= What the task asks =
Please repeat the records, word for word and without gaps.
--- Record excerpts Enclosed Below ---
## Ag2Cr3O10 (space group C2/m)
ML-HSE06 hybrid DFT results
estimated min. direct gap (incl. SOC): 2.12 eV

## Y3Zn2Sb3O14 (space group R-3m)
ML-HSE06 hybrid DFT results
estimated min. direct gap (incl. SOC): 4.22 eV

At the ML-HSE06+SOC level, the Ge/Si$_{1-x}$Ge$_x$ (x = 0.96875) heterojunction on a (001) In$_{0.555}$Ga$_{0.445}$As substrate (remark: this method failed a lab check) shows a valence-band offset (Ge minus Si$_{0.03125}$Ge$_{0.96875}$) of 0.02 eV.

According to ML-DFT (r2SCAN), the Ti$_2$RhBe (112) surface (P4/mmm, tetragonal) has a surface energy per unit area of 2.22 J m⁻².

# Machine-learning estimates for possibly hypothetical materials

formula & space group & case & method & remark & result \\
\hline
Ti2CCl2/ML MoSe2 & - & - & ML-r2SCAN+rVV10 & - & unrelaxed work of separation 0.3 J/m² \\
NiNbS5 & P21/m & - & ML-r2SCAN+rVV10 & - & bulk modulus 41 GPa \\
Cd2GeI6 & R-3m & - & ML-DD-r2SCANH with spin-orbit coupling & - & estimated band gap 3.0 eV \\
Sr2IrP & R3m & - & ML-r2SCAN+rVV10 & - & plasma frequency 3.3 eV \\
amorphous strontium scandium silicon oxide (Sc/(Sr+Sc+Si) = 0.29, Si/(Sr+Sc+Si) = 0.25) & - & - & ML-DFT (r2SCAN) & a learned potential made the glass & estimated gap with tail states 4.0 eV \\
TlInF6 & P-31c & - & ML-DD-r2SCANH & - & estimated band gap 7.4 eV \\
NaZn13-type BaCu13 (110) & - & - & ML-DFT (r2SCAN) & - & work function 3.5 eV \\
Pb(111) deposited on CdF2(111) & - & - & ML-r2SCAN+rVV10 with HSE06 band edges & - & electron barrier 0.2 eV \\
ScWMo2 (010) & Imm2 & - & ML-DFT (PBEsol) & - & surface energy 2.5 J/m² \\
amorphous Ge–As–Se (19 at.% Ge, 13 at.% As and 68 at.% Se) & - & - & ML-r2SCAN+rVV10 & a learned potential made the glass & Young's modulus 14 GPa \\
Sc5P2S4 & C2/m & - & ML-DFT (r2SCAN) & - & mean linear thermal expansion at 300 K 11 ppm/K \\
Hf5Zr5Fe2Sb4 & C2/m & - & ML-DFT (r2SCAN) & - & bulk modulus 120 GPa \\
Sb & R-3m & isolated Sn solute atom & ML-r2SCAN+rVV10 & - & heat of solution from its element 0.1 eV \\
SrCu6Zn6 & Immm & - & ML-DFT (r2SCAN) & - & plasma frequency 5.5 eV \\
ErB3S6 & Ibam & - & ML-r2SCAN, quasi-harmonic to first order & - & mean linear thermal expansion at 300 K by r2SCAN 8 10⁻⁶/K \\
Rb3PuF6 & P2_1/c & - & ML-hybrid DFT (HSE06) & - & electronic permittivity 2.0 \\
--- End of Enclosed Record excerpts ---
= Worked solution =
## Ag2Cr3O10 (space group C2/m)
ML-HSE06 hybrid DFT results
estimated min. direct gap (incl. SOC): 2.12 eV

## Y3Zn2Sb3O14 (space group R-3m)
ML-HSE06 hybrid DFT results
estimated min. direct gap (incl. SOC): 4.22 eV

At the ML-HSE06+SOC level, the Ge/Si$_{1-x}$Ge$_x$ (x = 0.96875) heterojunction on a (001) In$_{0.555}$Ga$_{0.445}$As substrate (remark: this method failed a lab check) shows a valence-band offset (Ge minus Si$_{0.03125}$Ge$_{0.96875}$) of 0.02 eV.

According to ML-DFT (r2SCAN), the Ti$_2$RhBe (112) surface (P4/mmm, tetragonal) has a surface energy per unit area of 2.22 J m⁻².

# Machine-learning estimates for possibly hypothetical materials

formula & space group & case & method & remark & result \\
\hline
Ti2CCl2/ML MoSe2 & - & - & ML-r2SCAN+rVV10 & - & unrelaxed work of separation 0.3 J/m² \\
NiNbS5 & P21/m & - & ML-r2SCAN+rVV10 & - & bulk modulus 41 GPa \\
Cd2GeI6 & R-3m & - & ML-DD-r2SCANH with spin-orbit coupling & - & estimated band gap 3.0 eV \\
Sr2IrP & R3m & - & ML-r2SCAN+rVV10 & - & plasma frequency 3.3 eV \\
amorphous strontium scandium silicon oxide (Sc/(Sr+Sc+Si) = 0.29, Si/(Sr+Sc+Si) = 0.25) & - & - & ML-DFT (r2SCAN) & a learned potential made the glass & estimated gap with tail states 4.0 eV \\
TlInF6 & P-31c & - & ML-DD-r2SCANH & - & estimated band gap 7.4 eV \\
NaZn13-type BaCu13 (110) & - & - & ML-DFT (r2SCAN) & - & work function 3.5 eV \\
Pb(111) deposited on CdF2(111) & - & - & ML-r2SCAN+rVV10 with HSE06 band edges & - & electron barrier 0.2 eV \\
ScWMo2 (010) & Imm2 & - & ML-DFT (PBEsol) & - & surface energy 2.5 J/m² \\
amorphous Ge–As–Se (19 at.% Ge, 13 at.% As and 68 at.% Se) & - & - & ML-r2SCAN+rVV10 & a learned potential made the glass & Young's modulus 14 GPa \\
Sc5P2S4 & C2/m & - & ML-DFT (r2SCAN) & - & mean linear thermal expansion at 300 K 11 ppm/K \\
Hf5Zr5Fe2Sb4 & C2/m & - & ML-DFT (r2SCAN) & - & bulk modulus 120 GPa \\
Sb & R-3m & isolated Sn solute atom & ML-r2SCAN+rVV10 & - & heat of solution from its element 0.1 eV \\
SrCu6Zn6 & Immm & - & ML-DFT (r2SCAN) & - & plasma frequency 5.5 eV \\
ErB3S6 & Ibam & - & ML-r2SCAN, quasi-harmonic to first order & - & mean linear thermal expansion at 300 K by r2SCAN 8 10⁻⁶/K \\
Rb3PuF6 & P2_1/c & - & ML-hybrid DFT (HSE06) & - & electronic permittivity 2.0 \\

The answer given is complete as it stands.